WHAT NEEDS TO BE DONE: An exact transcription of the lines below, from the first through the one containing "a bilayer of SrHI", is the only output wanted.

Stored items:
━━━━━━━━━━━━━━━━━━━━━━━━━━━━━━
Within ML-r²SCAN+rVV10, a bilayer of InSiTe₃ (remark: this method failed a lab check) is found to have an interlayer separation energy of 0.26 J/m2.
Within ML-r²SCAN+rVV10, bilayer NbIrTe4 (remark: this method failed a lab check) is found to have an interlayer separation energy of 0.36 J/m2.
a bilayer of VCl₂ was studied in ML-r²SCAN+rVV10 (remark: this method failed a lab check), where its interlayer separation energy equals 0.20 J/m2.
a bilayer of HfGeTe₄ was studied in ML-r²SCAN+rVV10 (remark: this method failed a lab check), where its interlayer separation energy equals 0.35 J/m2.
bilayer InSeBr was studied in ML-r²SCAN+rVV10 (remark: this method failed a lab check), where its interlayer separation energy equals 0.20 J/m2.
a bilayer of Nb₂CuSe₄ was studied in ML-r²SCAN+rVV10 (remark: this method failed a lab check), where its interlayer separation energy equals 0.40 J/m2.
Within ML-r²SCAN+rVV10, bilayer IrS2 (remark: this method failed a lab check) is found to have an interlayer separation energy of 0.56 J/m2.
a bilayer of Pt₂TlSe₃ was studied in ML-r²SCAN+rVV10 (remark: this method failed a lab check), where its interlayer separation energy equals 0.48 J/m2.
Within ML-r²SCAN+rVV10, a bilayer of PdAs (remark: this method failed a lab check) is found to have an interlayer separation energy of 0.53 J/m2.
a bilayer of Nb₃WSe₈ was studied in ML-r²SCAN+rVV10 (remark: this method failed a lab check), where its interlayer separation energy equals 0.37 J/m2.
a bilayer of AlGeI was studied in ML-r²SCAN+rVV10 (remark: this method failed a lab check), where its interlayer separation energy equals 0.22 J/m2.
Within ML-r²SCAN+rVV10, a bilayer of YAgP₂Se₆ (remark: this method failed a lab check) is found to have an interlayer separation energy of 0.25 J/m2.
bilayer CrAsSe3 was studied in ML-r²SCAN+rVV10 (remark: this method failed a lab check), where its interlayer separation energy equals 0.31 J/m2.
a bilayer of SrHI was studied in ML-r²SCAN+rVV10 (remark: this method failed a lab check), where its interlayer separation energy equals 0.25 J/m2.
a bilayer of BiCl₃ was studied in ML-r²SCAN+rVV10 (remark: this method failed a lab check), where its interlayer separation energy equals 0.19 J/m2.
bilayer NiCuCl4 was studied in ML-r²SCAN+rVV10 (remark: this method failed a lab check), where its interlayer separation energy equals 0.22 J/m2.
Q: What does ML-DFT (r2SCAN) give for K2Hf6N3S6 (No. 162)?
A: The resistivity times mean free path along best axis is 19.2 ×10⁻¹⁶ Ω m².

Task: estimate the ML-DFT (r2SCAN) result for LaHf4BiAs6 (No. 74).
Answer: resistivity times mean free path along best axis 18.6 ×10⁻¹⁶ Ω m²

Task: estimate the ML-DFT (r2SCAN) result for ScNbFe2 (P4/mmm).
Answer: resistivity times mean free path along best axis 16.5 ×10⁻¹⁶ Ω m²

Task: estimate the ML-DFT (r2SCAN) result for Cr3Fe4Co4Tc3 (C2/m).
Answer: resistivity times mean free path along best axis 12.0 ×10⁻¹⁶ Ω m²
Output of a DFT surrogate for possibly hypothetical materials (not calculations).

When amorphous As65Sb26Te9 is calculated with ML-HSE06 (remark: a learned potential made the glass), the predicted gap without tail states is 1.35 eV.

When rhombohedral FeSiTe₃ in R3̄, rhombohedral (temp. 300 K) is calculated with ML-r2SCAN+rVV10, the isotopically pure lattice thermal conductivity is 4.5 W/(m K).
Td-WTe2/h-BN monolayer
functional: ML-r2SCAN+rVV10
Wad (unrelaxed): 0.25 J/m2

InSb (space group P6_3mc), interstitial Sb (Sb_i)
functional: ML-r2SCAN+rVV10 with HSE06 band edges
remark: further charges may be stable
(+1/0) defect level above the top of the valence band: 0.26 eV

Zr4In2C3Bi2 (space group P-3m1), (0001) surface
functional: ML-r2SCAN+rVV10
surface energy per unit area: 0.23 J/m2

Ca2RhNbO6 (space group I4/m)
functional: ML-GW (G0W0 from r2SCAN)
predicted E_gap: 2.32 eV

Mg2Bi2O5 (space group P2_1/m)
functional: ML-hybrid DFT (HSE06)
formation energy per atom: -1.81 eV atom⁻¹

Sr3In2P4 (space group C2/c), Sr/In site exchange, charge: 0
functional: ML-r2SCAN+rVV10
antisite pair formation energy (nearby sites): 2.54 eV

TiO2 (101) [I4_1/amd]/cubic Cu (111) junction
functional: ML-r2SCAN+rVV10
remark: this method failed a lab check
work of separation W_sep: 1.03 J/m2

bilayer CoI2
functional: ML-r2SCAN+rVV10
remark: this method failed a lab check
ideal work of separation: 0.217 J/m2

Pnma ZrPtGe(100) on Fm-3m Cs2PbCl6(111)
functional: ML-r2SCAN+rVV10 with HSE06 band edges
remark: this method failed a lab check
Ec − EF at the interface: -0.40 eV

trigonal MgI2 (0001)/orthorhombic FeSe2 (101) heterostructure
functional: ML-r2SCAN+rVV10 with HSE06 band edges
ΔEv (MgI2 relative to FeSe2): -1.44 eV

MgB4As4Te (space group C222_1), carriers: holes
functional: ML-HSE06 with spin-orbit coupling where it matters, averaged at 300 K, over all directions
average hole effective mass (HSE06): 0.36 m_e

CaTi0.75Ge0.25O3–SrHf0.75Ti0.25O3 heterointerface on a (001) KTa0.5Sb0.5O3 substrate
functional: an ML model of a dielectric-dependent hybrid + spin-orbit coupling
remark: this method failed a lab check
ΔEv (CaTi0.75Ge0.25O3 relative to SrHf0.75Ti0.25O3): 0.32 eV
━━━━━━━━━━━━━━━━━━━━━━━━━━━━━━
OUTPUT BELOW:
Within ML-r²SCAN+rVV10, a bilayer of InSiTe₃ (remark: this method failed a lab check) is found to have an interlayer separation energy of 0.26 J/m2.
Within ML-r²SCAN+rVV10, bilayer NbIrTe4 (remark: this method failed a lab check) is found to have an interlayer separation energy of 0.36 J/m2.
a bilayer of VCl₂ was studied in ML-r²SCAN+rVV10 (remark: this method failed a lab check), where its interlayer separation energy equals 0.20 J/m2.
a bilayer of HfGeTe₄ was studied in ML-r²SCAN+rVV10 (remark: this method failed a lab check), where its interlayer separation energy equals 0.35 J/m2.
bilayer InSeBr was studied in ML-r²SCAN+rVV10 (remark: this method failed a lab check), where its interlayer separation energy equals 0.20 J/m2.
a bilayer of Nb₂CuSe₄ was studied in ML-r²SCAN+rVV10 (remark: this method failed a lab check), where its interlayer separation energy equals 0.40 J/m2.
Within ML-r²SCAN+rVV10, bilayer IrS2 (remark: this method failed a lab check) is found to have an interlayer separation energy of 0.56 J/m2.
a bilayer of Pt₂TlSe₃ was studied in ML-r²SCAN+rVV10 (remark: this method failed a lab check), where its interlayer separation energy equals 0.48 J/m2.
Within ML-r²SCAN+rVV10, a bilayer of PdAs (remark: this method failed a lab check) is found to have an interlayer separation energy of 0.53 J/m2.
a bilayer of Nb₃WSe₈ was studied in ML-r²SCAN+rVV10 (remark: this method failed a lab check), where its interlayer separation energy equals 0.37 J/m2.
a bilayer of AlGeI was studied in ML-r²SCAN+rVV10 (remark: this method failed a lab check), where its interlayer separation energy equals 0.22 J/m2.
Within ML-r²SCAN+rVV10, a bilayer of YAgP₂Se₆ (remark: this method failed a lab check) is found to have an interlayer separation energy of 0.25 J/m2.
bilayer CrAsSe3 was studied in ML-r²SCAN+rVV10 (remark: this method failed a lab check), where its interlayer separation energy equals 0.31 J/m2.
a bilayer of SrHI was studied in ML-r²SCAN+rVV10 (remark: this method failed a lab check), where its interlayer separation energy equals 0.25 J/m2.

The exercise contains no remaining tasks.